**The problem**
All lines from the start of the listing below through the line containing "ML-r²SCAN+rVV10 with HSE06" are to be written out again exactly, and no others.

##### Data

Neural-network predictions for possibly hypothetical materials:

ML-r²SCAN+rVV10 run on non-crystalline (ZrO2)0.68(TiO2)0.12(SiO2)0.12(ZnO)0.08 (remark: a learned potential made the glass) finished: Young's modulus E = 126 GPa
ML-r²SCAN on a learned potential's paths run on gadolinium hafnate (Gd2Hf2O7) [Fd-3m], V_O migration, ion charge: -2, path: the easiest finished: migration energy = 0.63 eV
ML-r²SCAN+rVV10 with HSE06 band edges run on Ag(001) on BeO(10−10) (wurtzite structure) finished: electron Schottky barrier = 5.08 eV
ML-r²SCAN run on Ru(HSeO3)2·H2O [P-1] finished: enthalpy of formation = -0.88 eV per atom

Surrogate-model predictions for real and hypothetical materials (not calculations)

compound	theory	remark	electron barrier from the first layer into the second [eV]
Cd<sub>0.8125</sub>Zn<sub>0.1875</sub>Se/In<sub>0.625</sub>Ga<sub>0.375</sub>As<sub>0.1875</sub>P<sub>0.8125</sub>, strained to GaSb (001)	ML-HSE06 + SOC	this method failed a lab check	0.05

Approximate values from a learned model.

Within ML-r2SCAN, IrAg on a-ZrO2 (remark: a learned potential made the glass; this method failed a lab check) is found to have an effective metal work function of 4.15 eV. Within ML-r²SCAN+rVV10, orthorhombic RaGeO3(001) (Pmma, no. 51) (from the bulk band edges) is found to have an IP of 5.58 eV. The (115) surface of Ba5Zn2Sn3 (Fmmm) was studied in ML-r2SCAN, where its vacuum work function equals 2.74 eV. orthorhombic Pm2Se3 (Pnma, no. 62) (at 300 K) was studied in ML-r2SCAN, where its lattice thermal conductivity without isotope scattering equals 2.25 W m-1 K-1. PdHf11O24 (P1) was studied in ML-r2SCAN, where its high-frequency dielectric constant ε_∞ (r2SCAN) equals 5.20. The (20-1) surface of CsLaSiO4 (P21/m) (from the bulk band edges) was studied in ML-HSE06, where its IP equals 5.38 eV. Within ML-r2SCAN, Cd in Ni at 850 K is found to have a grain boundary segregation free energy of -0.72 eV. largely disordered Hf3Cu on a-Al2O3 was studied in ML-r2SCAN (remark: a learned potential made the glass; this method failed a lab check), where its effective metal work function equals 3.66 eV.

A fitted model's guesses for materials that may not exist (not simulated directly):

With ML-r²SCAN+rVV10, we obtain for Pnma NaMgF3(001) on I4/mmm BaO2(001) (remark: this method failed a lab check) a work of separation of 0.5 J/m². Calculations on the Au_Sr + Sr_Au antisite pair in tetragonal Au2 P2 Sr1 [I4/mmm, no. 139] (charge: 0) with ML-DFT (r2SCAN) yield an energy to exchange two nearby atoms of 2.7 eV. With ML-DFT (r2SCAN), we obtain for the (211) tetragonal Cu1 Ni1 S4 Zn2 surface [I-4, no. 82] a surface energy of 0.7 J/m2. Calculations on hexagonal Al1 C2 Hf3 [P63/mmc, no. 194] with ML-DFT (r2SCAN) (remark: without LO-TO splitting) yield a top optical phonon of 627 cm-1.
{"formula": "Ti (titanium)", "sg": "Pm3̄n", "case": "Cl as a dilute alloying solute", "xc": "ML-r2SCAN", "solution enthalpy referenced to the pure solute element [eV]": -0.7}
{"formula": "Mn₂TiO₄ (manganese orthotitanate)", "sg": "Imma", "case": "neutral Ti vacancy, Ti-rich limit", "xc": "ML-r²SCAN+rVV10", "formation energy [eV]": 7.9}
{"formula": "InMo₃O₆(2 0 1)", "sg": "P2₁/m", "xc": "ML-r2SCAN", "electron work function [eV]": 4.4}
{"formula": "CdZn3Te4", "sg": "P-43m", "case": "Zn migration by the vacancy mechanism, charge: 2, path: the easiest", "xc": "ML-r²SCAN+rVV10 on a learned potential's paths", "migration energy [eV]": 1.3}
{"formula": "a-Bi₀.₆P₀.₄O₁.₁₆N₀.₅/4H-SiC interface", "xc": "ML-r²SCAN with hybrid band edges", "remark": "a learned potential made the glass; this method failed a lab check", "electron barrier from 4H-SiC into Bi₀.₆P₀.₄O₁.₁₆N₀.₅ [eV]": 0.2}
{"formula": "Sb₃Te₂AsSe₂Br₄", "sg": "P1", "xc": "ML-r²SCAN+rVV10", "E_form [eV/atom]": -0.4}
{"formula": "ordered TiNiMo₀.₂₅W₀.₇₅O₆", "sg": "Cc", "xc": "ML-HSE06", "predicted band gap [eV]": 3.3}
{"formula": "melt-quenched amorphous Mg₀.₅B₀.₅", "xc": "ML-r2SCAN", "remark": "a learned potential made the glass", "density (d) [g/cm3]": 2.6}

Formula & Space group & Functional & Small-sphere absorption in water over the 400–700 nm range [μm²/μm³] \\
\hline
monoclinic LaHfSc5Al9Pd7 & Cm, no. 8 & ML-DFT (r2SCAN) & 18.2 \\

| Formula | Space group | Method | Debye temperature [K] |
|---|---|---|---|
| tetragonal BeNi5Sc2B2 | P4/mbm, #127 | ML-DFT (r2SCAN) | 527 |
| ZrO(CO3) | P21/c | ML-DFT (r2SCAN) | 535 |
| monoclinic PuNp2Na3Se6 | C2/m, #12 | ML-r2SCAN+rVV10 | 219 |
| tetragonal Co2BaGeSb | I4mm, #107 | ML-DFT (r2SCAN) | 262 |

According to ML-r2SCAN, ZrO2 with a CoSb metal gate, with 7 O/nm² at the interface (remark: a learned potential made the glass) has a W_sep (unrelaxed) of 1.94 J/m2. According to ML-r2SCAN, HfSiO4 with a Pb3Mo metal gate (remark: a learned potential made the glass) has a W_sep (unrelaxed) of 0.20 J/m2. At the ML-r2SCAN level, HfO2 with an Y3Sr metal gate (remark: a learned potential made the glass) shows a W_sep (unrelaxed) of 3.39 J/m2. According to ML-r2SCAN, ZrO2 with a largely disordered Os3Ca metal gate, with 7 O/nm² at the interface (remark: a learned potential made the glass) has a W_sep (unrelaxed) of 3.19 J/m2. At the ML-r2SCAN level, HfSiO4 with a Nb3Be metal gate, with 2 O/nm² at the interface (remark: a learned potential made the glass) shows a W_sep (unrelaxed) of 2.10 J/m2. According to ML-r2SCAN, HfSiO4 with a largely disordered Ti3Mg metal gate (remark: a learned potential made the glass) has a W_sep (unrelaxed) of 3.16 J/m2. At the ML-r2SCAN level, ZrO2 with a Fe3Ca metal gate, with 2 O/nm² at the interface (remark: a learned potential made the glass) shows a W_sep (unrelaxed) of 3.09 J/m2. At the ML-r2SCAN level, HfO2 with a crystalline W3ZrN4 metal gate, with 7 O/nm² at the interface (remark: a learned potential made the glass) shows a W_sep (unrelaxed) of 3.97 J/m2.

# Values estimated by a neural network for materials that may not exist

With ML-r2SCAN, from the Fermi surface, we obtain for ThIn₃ (P6₃/mmc, no. 194) a directionally averaged Drude plasma energy of 4.51 eV.
With ML-r2SCAN+rVV10, we obtain for HgSe₂ (R3̄m, no. 166) a ħω_p of 2.04 eV.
Machine-learning estimates for real and hypothetical materials.

Compound & Method & Areal energy density of the interface [J m-2] \\
\hline
Be2Fe/Ga2AsP(110) contact & ML-DFT (r2SCAN) & 1.94 \\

Li6NI3 (space group Ibca), N vacancy, in the growth that favours it most by ML-r2SCAN with HSE06 band edges (remark: further charges may be stable) -> formation energy ΔE_f with the Fermi level at the center of the bandgap 0.60 eV
SiO2 (space group P3221), C on O's site by an ML model of the study of a defect (r2SCAN, against HSE06's band edges) (remark: further charges may be stable) -> defect formation energy for a midgap Fermi level, minimized over the allowed atomic chemical potentials 4.35 eV
orthorhombic BaSiO₃, fluorine-for-oxygen substitution (F_O) by an ML model of the study of a defect (r2SCAN, against HSE06's band edges) (remark: further charges may be stable) -> defect formation energy for a midgap Fermi level, minimized over the allowed atomic chemical potentials 0.26 eV
MgCdTe2 (space group P3m1), interstitial H, in the growth that favours it most by ML-r2SCAN+rVV10 with HSE06 band edges (remark: further charges may be stable) -> formation energy ΔE_f with the Fermi level at the center of the bandgap 1.98 eV
NaBe₂InTe₄ (space group Pc), aluminum-for-beryllium substitution (Al_Be) by an ML model of the study of a defect (r2SCAN, against HSE06's band edges, with one trapped carrier's self-interaction removed) (remark: further charges may be stable) -> defect formation energy for a midgap Fermi level, minimized over the allowed atomic chemical potentials 0.39 eV
Sr₂SiO₄ (space group Pnma), silicon self-interstitial (Siᵢ), under the most favorable growth conditions for the defect by ML-r2SCAN with HSE06 band edges (remark: further charges may be stable) -> formation energy ΔE_f with the Fermi level at the center of the bandgap 2.76 eV
Ca₆Mg₂CrN₇ (space group I4/mcm), calcium vacancy defect (Vac_Ca), under the most favorable growth conditions for the defect by ML-r2SCAN with HSE06 band edges (remark: further charges may be stable) -> formation energy ΔE_f with the Fermi level at the center of the bandgap 2.25 eV
ScVO₄ (space group I4₁/a), chlorine-for-oxygen substitution (Cl_O), under the most favorable growth conditions for the defect by ML-r2SCAN with HSE06 band edges (remark: further charges may be stable) -> formation energy ΔE_f with the Fermi level at the center of the bandgap 1.42 eV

formula; theory; remark; hole barrier from the first layer into the second layer [eV]
In0.25Ga0.75As0.375P0.625/AlAs0.0625P0.9375 on GaP(110); ML-HSE06 + SOC; this method failed a lab check; 1.0
In0.375Ga0.625As0.875Sb0.125/Al0.375Ga0.625Sb on In0.25Al0.75As0.5Sb0.5(001); ML-HSE06 + SOC; this method failed a lab check; -0.3
Al₀.₅₆₂₅Ga₀.₄₃₇₅As₀.₃₁₂₅P₀.₆₈₇₅–AlₓGa₁₋ₓAs (x = 0.0625) heterointerface on a (001) GaAs substrate; ML-HSE06 + SOC; this method failed a lab check; -0.5
In0.875Ga0.125As/AlAs0.6875P0.3125 on GaAs(110); ML-HSE06 + SOC; this method failed a lab check; 1.0
InₓAl₁₋ₓP (x = 0.375)–InₓGa₁₋ₓP (x = 0.4375) heterointerface on a (001) GaAs substrate; ML-HSE06 + SOC; this method failed a lab check; -0.3
MgS–AlP heterointerface on a (001) Al₀.₆₈₇₅Ga₀.₃₁₂₅Sb substrate; ML-HSE06 + SOC; this method failed a lab check; -1.7
ZnₓCd₁₋ₓSe (x = 0.5625)–MgSe₁₋ₓTeₓ (x = 0.25) heterointerface on a (001) AlP substrate; ML-HSE06 + SOC; this method failed a lab check; 0.1
GaAs₁₋ₓSbₓ (x = 0.625)–In₀.₄₃₇₅Al₀.₅₆₂₅As₀.₇₅Sb₀.₂₅ heterointerface on a (001) InP substrate; ML-HSE06 + SOC; this method failed a lab check; 0.5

K2SrMgCl6 (P1) by ML-r2SCAN+rVV10 → vibrational Helmholtz free energy at 100 K 20.5 meV/atom
In$_2$La$_2$O$_7$Sr (P4$_2$/mnm, tetragonal) by ML-DFT-r2SCAN → vibrational Helmholtz free energy at 100 K 46.8 meV/atom
CsTaTeO6 (Imma) by ML-DFT-r2SCAN → vibrational Helmholtz free energy at 100 K 63.1 meV/atom
FGeO$_3$P (P4$_1$22, tetragonal) by ML-r2SCAN+rVV10 → vibrational Helmholtz free energy at 100 K 79.8 meV/atom
Au$_3$O$_4$Sb (I$\bar{4}$2m, tetragonal) by ML-DFT-r2SCAN → vibrational Helmholtz free energy at 100 K 43.6 meV/atom
AsS$_4$Sc (P$\bar{1}$, triclinic) by ML-r2SCAN+rVV10 → vibrational Helmholtz free energy at 100 K 39.9 meV/atom
Mn$_3$NiSnTb (P$\bar{3}$m1, trigonal) by ML-DFT-r2SCAN → vibrational Helmholtz free energy at 100 K 21.9 meV/atom
Hf6CuP2 (P-62m) by ML-DFT-r2SCAN → vibrational Helmholtz free energy at 100 K 25.8 meV/atom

##########

**Reply to the exercise**
Neural-network predictions for possibly hypothetical materials:

ML-r²SCAN+rVV10 run on non-crystalline (ZrO2)0.68(TiO2)0.12(SiO2)0.12(ZnO)0.08 (remark: a learned potential made the glass) finished: Young's modulus E = 126 GPa
ML-r²SCAN on a learned potential's paths run on gadolinium hafnate (Gd2Hf2O7) [Fd-3m], V_O migration, ion charge: -2, path: the easiest finished: migration energy = 0.63 eV
ML-r²SCAN+rVV10 with HSE06 band edges run on Ag(001) on BeO(10−10) (wurtzite structure) finished: electron Schottky barrier = 5.08 eV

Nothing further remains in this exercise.